> _YOUR INSTRUCTIONS_
Beginning with the first line of the material, set down each line exactly as written, up to and including the line with "Cs0.95Rb0.05H = 4.19".

> _DATASET EXTRACT_
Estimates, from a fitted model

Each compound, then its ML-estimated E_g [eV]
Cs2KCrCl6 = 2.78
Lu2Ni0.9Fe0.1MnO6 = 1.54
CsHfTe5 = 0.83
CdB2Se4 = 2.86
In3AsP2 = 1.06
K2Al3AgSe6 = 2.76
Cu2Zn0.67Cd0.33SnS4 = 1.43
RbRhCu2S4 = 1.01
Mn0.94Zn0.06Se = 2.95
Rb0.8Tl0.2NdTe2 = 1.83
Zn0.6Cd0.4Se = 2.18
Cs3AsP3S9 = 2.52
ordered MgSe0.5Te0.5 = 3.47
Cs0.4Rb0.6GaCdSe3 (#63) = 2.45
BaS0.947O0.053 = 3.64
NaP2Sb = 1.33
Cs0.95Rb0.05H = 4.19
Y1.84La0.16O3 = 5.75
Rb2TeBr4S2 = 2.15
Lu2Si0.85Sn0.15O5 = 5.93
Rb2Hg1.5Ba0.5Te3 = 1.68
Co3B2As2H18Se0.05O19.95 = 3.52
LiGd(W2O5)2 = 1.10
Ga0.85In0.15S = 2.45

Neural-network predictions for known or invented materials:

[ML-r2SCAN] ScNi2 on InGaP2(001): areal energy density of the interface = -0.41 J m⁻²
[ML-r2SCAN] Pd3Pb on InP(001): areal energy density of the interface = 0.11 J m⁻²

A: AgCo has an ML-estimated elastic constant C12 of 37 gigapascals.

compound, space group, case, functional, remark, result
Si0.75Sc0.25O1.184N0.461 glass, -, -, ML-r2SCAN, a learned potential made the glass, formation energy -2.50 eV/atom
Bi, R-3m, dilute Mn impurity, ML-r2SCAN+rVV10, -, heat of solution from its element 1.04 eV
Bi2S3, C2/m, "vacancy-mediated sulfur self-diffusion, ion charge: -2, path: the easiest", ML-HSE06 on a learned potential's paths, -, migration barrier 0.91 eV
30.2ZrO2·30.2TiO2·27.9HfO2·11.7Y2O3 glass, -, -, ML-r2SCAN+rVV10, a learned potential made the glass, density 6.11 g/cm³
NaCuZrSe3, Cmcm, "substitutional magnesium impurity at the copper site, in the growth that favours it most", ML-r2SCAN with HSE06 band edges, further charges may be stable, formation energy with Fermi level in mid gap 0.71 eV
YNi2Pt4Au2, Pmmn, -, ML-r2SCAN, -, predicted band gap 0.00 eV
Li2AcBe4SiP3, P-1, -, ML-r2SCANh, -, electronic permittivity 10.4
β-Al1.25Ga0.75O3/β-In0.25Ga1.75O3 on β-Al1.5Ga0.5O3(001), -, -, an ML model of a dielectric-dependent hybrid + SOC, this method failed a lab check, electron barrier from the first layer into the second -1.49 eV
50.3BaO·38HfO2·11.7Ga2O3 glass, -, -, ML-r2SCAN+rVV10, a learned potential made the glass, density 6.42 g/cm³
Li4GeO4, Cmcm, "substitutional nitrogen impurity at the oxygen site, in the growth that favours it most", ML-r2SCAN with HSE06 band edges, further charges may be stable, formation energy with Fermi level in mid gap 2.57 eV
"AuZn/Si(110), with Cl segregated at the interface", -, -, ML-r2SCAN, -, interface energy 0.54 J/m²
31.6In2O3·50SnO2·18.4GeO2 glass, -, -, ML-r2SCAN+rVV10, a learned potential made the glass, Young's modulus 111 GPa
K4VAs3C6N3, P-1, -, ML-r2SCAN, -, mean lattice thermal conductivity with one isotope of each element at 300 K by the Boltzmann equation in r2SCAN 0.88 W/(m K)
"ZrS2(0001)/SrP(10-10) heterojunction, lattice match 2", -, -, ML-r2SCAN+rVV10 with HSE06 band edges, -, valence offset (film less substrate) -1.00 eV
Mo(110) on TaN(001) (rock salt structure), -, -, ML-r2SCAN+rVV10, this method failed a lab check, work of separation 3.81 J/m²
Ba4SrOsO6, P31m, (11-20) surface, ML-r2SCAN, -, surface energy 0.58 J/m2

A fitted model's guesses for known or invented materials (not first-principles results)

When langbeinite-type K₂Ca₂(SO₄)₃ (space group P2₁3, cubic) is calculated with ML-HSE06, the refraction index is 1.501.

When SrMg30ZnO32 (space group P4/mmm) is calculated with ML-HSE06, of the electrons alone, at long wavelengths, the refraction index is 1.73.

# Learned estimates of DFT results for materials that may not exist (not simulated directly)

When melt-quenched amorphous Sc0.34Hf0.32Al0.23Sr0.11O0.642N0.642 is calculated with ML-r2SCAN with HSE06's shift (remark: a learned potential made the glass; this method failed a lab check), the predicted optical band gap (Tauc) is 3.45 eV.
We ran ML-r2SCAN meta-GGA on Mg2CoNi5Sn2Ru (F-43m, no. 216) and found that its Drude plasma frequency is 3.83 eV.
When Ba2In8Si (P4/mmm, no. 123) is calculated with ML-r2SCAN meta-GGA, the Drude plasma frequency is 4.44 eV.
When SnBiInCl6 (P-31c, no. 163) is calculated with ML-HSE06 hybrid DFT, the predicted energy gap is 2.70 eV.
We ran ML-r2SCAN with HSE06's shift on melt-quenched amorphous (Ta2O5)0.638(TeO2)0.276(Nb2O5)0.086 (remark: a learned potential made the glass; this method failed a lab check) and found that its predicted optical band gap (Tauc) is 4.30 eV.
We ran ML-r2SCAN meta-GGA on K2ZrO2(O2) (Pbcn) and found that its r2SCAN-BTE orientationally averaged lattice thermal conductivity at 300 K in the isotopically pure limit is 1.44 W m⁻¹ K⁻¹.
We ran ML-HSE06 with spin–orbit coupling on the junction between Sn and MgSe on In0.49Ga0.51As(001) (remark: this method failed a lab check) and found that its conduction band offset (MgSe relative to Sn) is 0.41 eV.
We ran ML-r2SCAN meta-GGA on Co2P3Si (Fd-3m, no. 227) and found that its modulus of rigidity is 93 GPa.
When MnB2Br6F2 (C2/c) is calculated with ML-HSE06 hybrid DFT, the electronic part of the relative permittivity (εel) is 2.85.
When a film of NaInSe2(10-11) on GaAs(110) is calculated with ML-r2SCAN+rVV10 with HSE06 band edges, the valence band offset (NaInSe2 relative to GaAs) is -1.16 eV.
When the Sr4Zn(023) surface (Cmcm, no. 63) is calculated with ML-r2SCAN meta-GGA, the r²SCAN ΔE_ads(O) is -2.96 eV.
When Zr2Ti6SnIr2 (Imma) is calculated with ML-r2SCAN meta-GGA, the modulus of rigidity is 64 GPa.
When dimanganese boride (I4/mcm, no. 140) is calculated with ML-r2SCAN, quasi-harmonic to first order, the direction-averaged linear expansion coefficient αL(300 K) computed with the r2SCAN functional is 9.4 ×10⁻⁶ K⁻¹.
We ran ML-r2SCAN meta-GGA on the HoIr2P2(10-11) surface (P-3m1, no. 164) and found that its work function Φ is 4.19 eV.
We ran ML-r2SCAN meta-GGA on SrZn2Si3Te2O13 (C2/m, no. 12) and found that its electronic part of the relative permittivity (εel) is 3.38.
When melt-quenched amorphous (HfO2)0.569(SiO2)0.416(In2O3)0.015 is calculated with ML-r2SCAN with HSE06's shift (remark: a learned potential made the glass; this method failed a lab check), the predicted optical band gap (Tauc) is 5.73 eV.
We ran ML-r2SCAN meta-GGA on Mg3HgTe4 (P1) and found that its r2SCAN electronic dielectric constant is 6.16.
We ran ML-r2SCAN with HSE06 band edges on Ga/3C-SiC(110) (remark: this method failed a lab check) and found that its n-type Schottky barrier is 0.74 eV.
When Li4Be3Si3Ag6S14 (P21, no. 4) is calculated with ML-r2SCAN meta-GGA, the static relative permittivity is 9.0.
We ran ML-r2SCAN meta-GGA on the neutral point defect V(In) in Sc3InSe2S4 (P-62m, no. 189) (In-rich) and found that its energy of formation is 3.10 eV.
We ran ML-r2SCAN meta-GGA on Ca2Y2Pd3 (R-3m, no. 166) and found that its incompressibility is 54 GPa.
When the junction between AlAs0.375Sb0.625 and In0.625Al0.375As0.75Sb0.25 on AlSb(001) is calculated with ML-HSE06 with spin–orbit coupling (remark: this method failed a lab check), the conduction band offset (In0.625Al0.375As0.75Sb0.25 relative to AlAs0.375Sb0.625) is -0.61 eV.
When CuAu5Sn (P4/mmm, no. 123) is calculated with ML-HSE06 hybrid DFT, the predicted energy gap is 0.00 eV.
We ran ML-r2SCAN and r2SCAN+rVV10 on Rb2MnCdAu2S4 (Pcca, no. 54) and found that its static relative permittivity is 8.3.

> _OUTPUT BELOW_
Estimates, from a fitted model

Each compound, then its ML-estimated E_g [eV]
Cs2KCrCl6 = 2.78
Lu2Ni0.9Fe0.1MnO6 = 1.54
CsHfTe5 = 0.83
CdB2Se4 = 2.86
In3AsP2 = 1.06
K2Al3AgSe6 = 2.76
Cu2Zn0.67Cd0.33SnS4 = 1.43
RbRhCu2S4 = 1.01
Mn0.94Zn0.06Se = 2.95
Rb0.8Tl0.2NdTe2 = 1.83
Zn0.6Cd0.4Se = 2.18
Cs3AsP3S9 = 2.52
ordered MgSe0.5Te0.5 = 3.47
Cs0.4Rb0.6GaCdSe3 (#63) = 2.45
BaS0.947O0.053 = 3.64
NaP2Sb = 1.33
Cs0.95Rb0.05H = 4.19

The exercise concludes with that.